__Goal of the exercise__
Which lines of the entries contain the string "DMFT"? Copy each of them.

>>>>>

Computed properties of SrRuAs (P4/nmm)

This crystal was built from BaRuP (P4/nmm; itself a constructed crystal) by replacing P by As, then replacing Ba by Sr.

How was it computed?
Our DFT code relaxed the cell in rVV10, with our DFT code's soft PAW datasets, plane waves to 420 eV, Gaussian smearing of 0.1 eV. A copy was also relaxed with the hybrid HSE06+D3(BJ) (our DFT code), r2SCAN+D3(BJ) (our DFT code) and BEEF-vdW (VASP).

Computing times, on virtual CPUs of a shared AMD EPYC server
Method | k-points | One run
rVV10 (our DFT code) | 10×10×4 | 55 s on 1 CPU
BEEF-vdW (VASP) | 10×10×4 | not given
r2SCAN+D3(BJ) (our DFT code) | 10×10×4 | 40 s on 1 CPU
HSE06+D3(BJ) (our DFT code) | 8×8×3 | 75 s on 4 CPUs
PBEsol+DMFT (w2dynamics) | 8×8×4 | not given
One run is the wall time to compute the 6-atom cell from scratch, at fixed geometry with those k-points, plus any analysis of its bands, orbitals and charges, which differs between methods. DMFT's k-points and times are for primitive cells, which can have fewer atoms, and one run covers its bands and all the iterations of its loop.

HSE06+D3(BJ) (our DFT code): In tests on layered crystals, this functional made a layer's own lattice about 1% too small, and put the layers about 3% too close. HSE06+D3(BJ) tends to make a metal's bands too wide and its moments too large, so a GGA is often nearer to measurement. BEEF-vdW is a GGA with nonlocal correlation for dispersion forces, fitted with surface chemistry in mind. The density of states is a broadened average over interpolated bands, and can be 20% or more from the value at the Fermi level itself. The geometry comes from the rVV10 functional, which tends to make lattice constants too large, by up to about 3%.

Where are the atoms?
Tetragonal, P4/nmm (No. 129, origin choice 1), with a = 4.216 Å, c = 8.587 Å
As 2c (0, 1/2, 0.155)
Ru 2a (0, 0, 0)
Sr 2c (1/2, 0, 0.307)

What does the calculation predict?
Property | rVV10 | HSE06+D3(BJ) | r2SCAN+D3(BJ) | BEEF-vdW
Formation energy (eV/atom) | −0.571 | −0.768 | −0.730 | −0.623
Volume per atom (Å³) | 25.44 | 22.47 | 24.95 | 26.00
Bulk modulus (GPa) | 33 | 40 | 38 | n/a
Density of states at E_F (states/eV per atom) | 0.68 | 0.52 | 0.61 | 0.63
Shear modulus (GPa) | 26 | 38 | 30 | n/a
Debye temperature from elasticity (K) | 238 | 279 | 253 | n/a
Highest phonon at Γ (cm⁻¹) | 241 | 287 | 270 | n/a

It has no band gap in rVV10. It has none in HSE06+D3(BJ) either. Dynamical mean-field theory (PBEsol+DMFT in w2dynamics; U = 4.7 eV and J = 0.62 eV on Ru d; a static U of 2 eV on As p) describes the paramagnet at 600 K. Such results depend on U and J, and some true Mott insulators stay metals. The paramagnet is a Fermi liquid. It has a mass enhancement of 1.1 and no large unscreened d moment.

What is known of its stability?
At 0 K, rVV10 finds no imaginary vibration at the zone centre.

<<<<<

__Answer to the problem__
PBEsol+DMFT (w2dynamics) | 8×8×4 | not given
One run is the wall time to compute the 6-atom cell from scratch, at fixed geometry with those k-points, plus any analysis of its bands, orbitals and charges, which differs between methods. DMFT's k-points and times are for primitive cells, which can have fewer atoms, and one run covers its bands and all the iterations of its loop.
It has no band gap in rVV10. It has none in HSE06+D3(BJ) either. Dynamical mean-field theory (PBEsol+DMFT in w2dynamics; U = 4.7 eV and J = 0.62 eV on Ru d; a static U of 2 eV on As p) describes the paramagnet at 600 K. Such results depend on U and J, and some true Mott insulators stay metals. The paramagnet is a Fermi liquid. It has a mass enhancement of 1.1 and no large unscreened d moment.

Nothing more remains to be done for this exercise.